# [Required action]
All records should be reproduced verbatim.

# [Material shown]

Computed values

Crystal	System	Theory	Remark	Result
InGaZnO4 quenched into the amorphous state at 270 K ps⁻¹	O atom (bonded to 3 Ga; 1.98 Å from the defect) at interstitial H (charge -1; as a hydroxyl; nearest metals Ga at 2.5 Å, Zn at 2.6 Å, Ga at 2.6 Å, In at 2.8 Å and Ga at 3.0 Å)	r²SCAN	not checked against measurements; a learned potential made the glass; metals trap two of the electrons, and in HSE06 such forms are almost never as stable as charge +1; includes a lasting rearrangement of the glass; without the cell's charged background, about 0.2 eV higher per unit of positive charge; with the core hole its sign may differ	initial-state O 1s core-level shift (CLS) from the mean O binding energy in the defect-free film 1.29 eV; initial-state O 1s core-level shift (CLS) from the same atom's binding energy in the pristine structure 0.69 eV
ScCp adsorbed on Al/Sc-terminated Al3Sc(111) precovered with 13.8 Al per nm²	A = 1.16 nm²	rev-vdW-DF2	this method missed its lab check on clean surfaces	formation energy relative to Sc(s), CH4(g) and H2(g) 3.85 eV; shift in adsorption energy vs. the clean surface (positive if weaker) 0.28 eV
fluorinated m-HfO2(-111) (18.3 F/nm²) with adsorbed AsH3	non-dissociative adsorption, θ = 0.76 nm⁻²	ωB97M-V//r²SCAN+rVV10	not checked against measurements; the surface is metastable, as it has a lower form; a bond of the surface opens	adsorption energy, defined as E(adsorbate/surface) − E(surface) − E(free adsorbate) -0.54 eV
gas-phase dissociative ionization e⁻ + SnH2(OMe2) → SnH2 + Me2O⁺ + 2 e⁻	-	ωB97M-V//ωB97X-D3(BJ)	not checked against measurements	thermodynamic energy threshold E_thr at 0 K 10.38 eV
individual Al atom on the (100) surface of Cu	-	r²SCAN+rVV10	-	energy change on exchange with a top-layer atom -0.136 eV
bare (0001) surface of α-Al2O3	surface Al atom (bonded to 3 O, and to Cl of the adsorbate; 0.6 Å above the adsorbate-free surface's top heavy atom; one of 2 alike) beside reacted SiH2Cl2 (split into SiH2 (on O) and 2 × Cl (on Al)), 0.73 nm⁻² coverage	r²SCAN ΔSCF on r²SCAN+rVV10 geometries	its lab check passed, but had no case like this; other products may be lower	Al 2p3/2 chemical shift referenced to the substrate's own Al 2p3/2 line -0.23 eV; Al 2p3/2 BE shift from the substrate line (initial-state part only) -0.48 eV; final-state (screening) contribution to the Al 2p3/2 binding energy shift from the substrate line 0.25 eV
HF/HCl-induced Si–O scission in Si(OSiH3)2(OH)-OSiH3 (a cluster mimicking SiO2) in aqueous medium	extra explicit H2O: 3, etchant: 1 mol/L, preassociated, mechanism: associative	LC-ωPBE-D3(BJ)/SMD//B3LYP-D4	this method missed its lab check	reactant-complex free energy at 25 °C, referenced to the free reactants 25.5 kJ mol⁻¹; Gibbs energy change at 25 °C on going from the separated reactants to transition state 1 (Si-F formation accompanied by 3 H transfers) 68.0 kJ mol⁻¹; free-energy difference at 25 °C (first intermediate, an adduct, minus separated reactants) 38.7 kJ mol⁻¹; Gibbs free energy of the second intermediate (adduct) relative to the separated reactants at 25 °C 46.9 kJ mol⁻¹; ΔG(separated reactants → adduct IM3) at 25 °C 45.0 kJ mol⁻¹; ΔG(isolated reactants → Si–O cleavage TS4) at 25 °C 47.6 kJ mol⁻¹
amorphous In-Ga-Zn-O (In:Ga:Zn = 3:1:2)	Zn atom (bonded to 4 O; 3.29 Å from the defect) at interstitial H (charge -1; as a hydroxyl; nearest metals Zn at 2.2 Å, In at 2.4 Å, In at 2.6 Å, In at 2.7 Å and Ga at 3.0 Å)	r²SCAN	such values missed their lab check; a learned potential made the glass; metals trap two of the electrons, and in HSE06 such forms are almost never as stable as charge +1	⁶⁷Zn quadrupolar coupling constant C_Q 37.7 MHz; ηQ 0.62
cesium–bismuth neutral-atom pair in isolation	lowest state found, classical two-body scattering using the repulsive portion of V(R), COM collision energy	scalar-relativistic ωB97M-V	not checked against measurements	cross section for momentum transfer at an energy of 100 eV 6.71 Å²; cross section for momentum transfer at an energy of 300 eV 4.24 Å²; cross section for momentum transfer at an energy of 1000 eV 2.42 Å²; cross section for momentum transfer at an energy of 3000 eV 1.34 Å²
Ga (single atom) / free-standing pristine 1L 1T-PtSe2	-	HSE06+rVV10 on r²SCAN+rVV10 geometries	the same calculation in r2SCAN+rVV10 missed its lab check; may not be converged	binding energy at the most stable site, relative to the free atom (positive = bound) 2.68 eV; energy at the penetration transition state, referenced to the free atom -0.28 eV
gaseous Sb(OH)2	name: dihydroxoantimony	r²SCAN-D4//ωB97X-D3(BJ)	not checked against measurements	IE_v 7.91 eV; first adiabatic ionization energy 7.42 eV; electron affinity at the fixed neutral geometry 0.67 eV; adiabatic electron affinity (AEA) 0.96 eV; VDE of the anion 1.11 eV
GaN (hexagonal, P63mc) with 2.78% Te occupancy on the N site (1.2×10²¹ cm⁻³)	neutral dopants in a periodic supercell, undoped r2SCAN lattice parameters, without SOC	HSE06 on r²SCAN geometries	not checked against measurements; the valence band edge is ill-defined	calculated mean energy of the in-gap dopant band (VBM = 0) 0.21 eV; calculated offset from the valence band maximum to the bottom of the in-gap dopant band 0.07 eV; calculated maximum energy of the in-gap impurity band (IB), referenced to Ev 0.36 eV; fractional occupancy f of the in-gap impurity band 100 %; Te contribution to the impurity band in the band gap 29 %; in-gap IB weight on the NN atoms of Te 10 %
otherwise uncovered (001) face of silicon in its 2×1 reconstruction	band of the scissor of SiH2 bonded to two Si (one mode per cell) at the reacting site before the step SiH2* → Si* + H2(g) (bridging the two atoms of one dimer (Si and Si)), simulation cell of 2.4 nm²	PBEsol	-	harmonic vibrational frequency 829 1/cm
lithium–carbon neutral-atom pair in isolation	zero of energy at infinitely separated atoms, lowest electronic state obtained	scalar-relativistic MP2	not checked against measurements	potential energy of interaction with the atoms 0.05 Å apart 3906.6 eV; potential energy of interaction with the atoms 0.07 Å apart 2527.9 eV; potential energy of interaction with the atoms 0.1 Å apart 1550.2 eV; potential energy of interaction with the atoms 0.125 Å apart 1121.7 eV; potential energy of interaction with the atoms 0.15 Å apart 848.8 eV; potential energy of interaction with the atoms 0.2 Å apart 524.5 eV
t-phase HfO2 (space group P42/nmc) with 6.25 cation% Sc and 6.25 cation% Ta	fully relaxed Hf28Sc2Ta2O64 supercell, one special quasi-random structure	HSE06	the same calculation in r2SCAN+rVV10 missed its lab check; the tetragonal cell is distorted, and is tetragonal only on average; the cell is held, and may deform if free; functionals disagree widely	average low-frequency dielectric constant at constant strain 46.0; smallest principal value of εr^S (static) 18.4; second-largest principal static permittivity at constant strain 56.6; largest principal static εr at constant strain 63.0
aqueous-phase [Hf(NO2)(OH)3(H2O)3]	capped octahedral, singlet, ligand bound by 1 O; ligand, in any protonation state: nitrite	ωB97M-V/SMD//B3LYP-D4 with 12 explicit outer waters	-	total IAO charge of the explicit outer hydration shell -0.07 e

# [Solved problem]
Computed values

Crystal	System	Theory	Remark	Result
InGaZnO4 quenched into the amorphous state at 270 K ps⁻¹	O atom (bonded to 3 Ga; 1.98 Å from the defect) at interstitial H (charge -1; as a hydroxyl; nearest metals Ga at 2.5 Å, Zn at 2.6 Å, Ga at 2.6 Å, In at 2.8 Å and Ga at 3.0 Å)	r²SCAN	not checked against measurements; a learned potential made the glass; metals trap two of the electrons, and in HSE06 such forms are almost never as stable as charge +1; includes a lasting rearrangement of the glass; without the cell's charged background, about 0.2 eV higher per unit of positive charge; with the core hole its sign may differ	initial-state O 1s core-level shift (CLS) from the mean O binding energy in the defect-free film 1.29 eV; initial-state O 1s core-level shift (CLS) from the same atom's binding energy in the pristine structure 0.69 eV
ScCp adsorbed on Al/Sc-terminated Al3Sc(111) precovered with 13.8 Al per nm²	A = 1.16 nm²	rev-vdW-DF2	this method missed its lab check on clean surfaces	formation energy relative to Sc(s), CH4(g) and H2(g) 3.85 eV; shift in adsorption energy vs. the clean surface (positive if weaker) 0.28 eV
fluorinated m-HfO2(-111) (18.3 F/nm²) with adsorbed AsH3	non-dissociative adsorption, θ = 0.76 nm⁻²	ωB97M-V//r²SCAN+rVV10	not checked against measurements; the surface is metastable, as it has a lower form; a bond of the surface opens	adsorption energy, defined as E(adsorbate/surface) − E(surface) − E(free adsorbate) -0.54 eV
gas-phase dissociative ionization e⁻ + SnH2(OMe2) → SnH2 + Me2O⁺ + 2 e⁻	-	ωB97M-V//ωB97X-D3(BJ)	not checked against measurements	thermodynamic energy threshold E_thr at 0 K 10.38 eV
individual Al atom on the (100) surface of Cu	-	r²SCAN+rVV10	-	energy change on exchange with a top-layer atom -0.136 eV
bare (0001) surface of α-Al2O3	surface Al atom (bonded to 3 O, and to Cl of the adsorbate; 0.6 Å above the adsorbate-free surface's top heavy atom; one of 2 alike) beside reacted SiH2Cl2 (split into SiH2 (on O) and 2 × Cl (on Al)), 0.73 nm⁻² coverage	r²SCAN ΔSCF on r²SCAN+rVV10 geometries	its lab check passed, but had no case like this; other products may be lower	Al 2p3/2 chemical shift referenced to the substrate's own Al 2p3/2 line -0.23 eV; Al 2p3/2 BE shift from the substrate line (initial-state part only) -0.48 eV; final-state (screening) contribution to the Al 2p3/2 binding energy shift from the substrate line 0.25 eV
HF/HCl-induced Si–O scission in Si(OSiH3)2(OH)-OSiH3 (a cluster mimicking SiO2) in aqueous medium	extra explicit H2O: 3, etchant: 1 mol/L, preassociated, mechanism: associative	LC-ωPBE-D3(BJ)/SMD//B3LYP-D4	this method missed its lab check	reactant-complex free energy at 25 °C, referenced to the free reactants 25.5 kJ mol⁻¹; Gibbs energy change at 25 °C on going from the separated reactants to transition state 1 (Si-F formation accompanied by 3 H transfers) 68.0 kJ mol⁻¹; free-energy difference at 25 °C (first intermediate, an adduct, minus separated reactants) 38.7 kJ mol⁻¹; Gibbs free energy of the second intermediate (adduct) relative to the separated reactants at 25 °C 46.9 kJ mol⁻¹; ΔG(separated reactants → adduct IM3) at 25 °C 45.0 kJ mol⁻¹; ΔG(isolated reactants → Si–O cleavage TS4) at 25 °C 47.6 kJ mol⁻¹
amorphous In-Ga-Zn-O (In:Ga:Zn = 3:1:2)	Zn atom (bonded to 4 O; 3.29 Å from the defect) at interstitial H (charge -1; as a hydroxyl; nearest metals Zn at 2.2 Å, In at 2.4 Å, In at 2.6 Å, In at 2.7 Å and Ga at 3.0 Å)	r²SCAN	such values missed their lab check; a learned potential made the glass; metals trap two of the electrons, and in HSE06 such forms are almost never as stable as charge +1	⁶⁷Zn quadrupolar coupling constant C_Q 37.7 MHz; ηQ 0.62
cesium–bismuth neutral-atom pair in isolation	lowest state found, classical two-body scattering using the repulsive portion of V(R), COM collision energy	scalar-relativistic ωB97M-V	not checked against measurements	cross section for momentum transfer at an energy of 100 eV 6.71 Å²; cross section for momentum transfer at an energy of 300 eV 4.24 Å²; cross section for momentum transfer at an energy of 1000 eV 2.42 Å²; cross section for momentum transfer at an energy of 3000 eV 1.34 Å²
Ga (single atom) / free-standing pristine 1L 1T-PtSe2	-	HSE06+rVV10 on r²SCAN+rVV10 geometries	the same calculation in r2SCAN+rVV10 missed its lab check; may not be converged	binding energy at the most stable site, relative to the free atom (positive = bound) 2.68 eV; energy at the penetration transition state, referenced to the free atom -0.28 eV
gaseous Sb(OH)2	name: dihydroxoantimony	r²SCAN-D4//ωB97X-D3(BJ)	not checked against measurements	IE_v 7.91 eV; first adiabatic ionization energy 7.42 eV; electron affinity at the fixed neutral geometry 0.67 eV; adiabatic electron affinity (AEA) 0.96 eV; VDE of the anion 1.11 eV
GaN (hexagonal, P63mc) with 2.78% Te occupancy on the N site (1.2×10²¹ cm⁻³)	neutral dopants in a periodic supercell, undoped r2SCAN lattice parameters, without SOC	HSE06 on r²SCAN geometries	not checked against measurements; the valence band edge is ill-defined	calculated mean energy of the in-gap dopant band (VBM = 0) 0.21 eV; calculated offset from the valence band maximum to the bottom of the in-gap dopant band 0.07 eV; calculated maximum energy of the in-gap impurity band (IB), referenced to Ev 0.36 eV; fractional occupancy f of the in-gap impurity band 100 %; Te contribution to the impurity band in the band gap 29 %; in-gap IB weight on the NN atoms of Te 10 %
otherwise uncovered (001) face of silicon in its 2×1 reconstruction	band of the scissor of SiH2 bonded to two Si (one mode per cell) at the reacting site before the step SiH2* → Si* + H2(g) (bridging the two atoms of one dimer (Si and Si)), simulation cell of 2.4 nm²	PBEsol	-	harmonic vibrational frequency 829 1/cm
lithium–carbon neutral-atom pair in isolation	zero of energy at infinitely separated atoms, lowest electronic state obtained	scalar-relativistic MP2	not checked against measurements	potential energy of interaction with the atoms 0.05 Å apart 3906.6 eV; potential energy of interaction with the atoms 0.07 Å apart 2527.9 eV; potential energy of interaction with the atoms 0.1 Å apart 1550.2 eV; potential energy of interaction with the atoms 0.125 Å apart 1121.7 eV; potential energy of interaction with the atoms 0.15 Å apart 848.8 eV; potential energy of interaction with the atoms 0.2 Å apart 524.5 eV
t-phase HfO2 (space group P42/nmc) with 6.25 cation% Sc and 6.25 cation% Ta	fully relaxed Hf28Sc2Ta2O64 supercell, one special quasi-random structure	HSE06	the same calculation in r2SCAN+rVV10 missed its lab check; the tetragonal cell is distorted, and is tetragonal only on average; the cell is held, and may deform if free; functionals disagree widely	average low-frequency dielectric constant at constant strain 46.0; smallest principal value of εr^S (static) 18.4; second-largest principal static permittivity at constant strain 56.6; largest principal static εr at constant strain 63.0
aqueous-phase [Hf(NO2)(OH)3(H2O)3]	capped octahedral, singlet, ligand bound by 1 O; ligand, in any protonation state: nitrite	ωB97M-V/SMD//B3LYP-D4 with 12 explicit outer waters	-	total IAO charge of the explicit outer hydration shell -0.07 e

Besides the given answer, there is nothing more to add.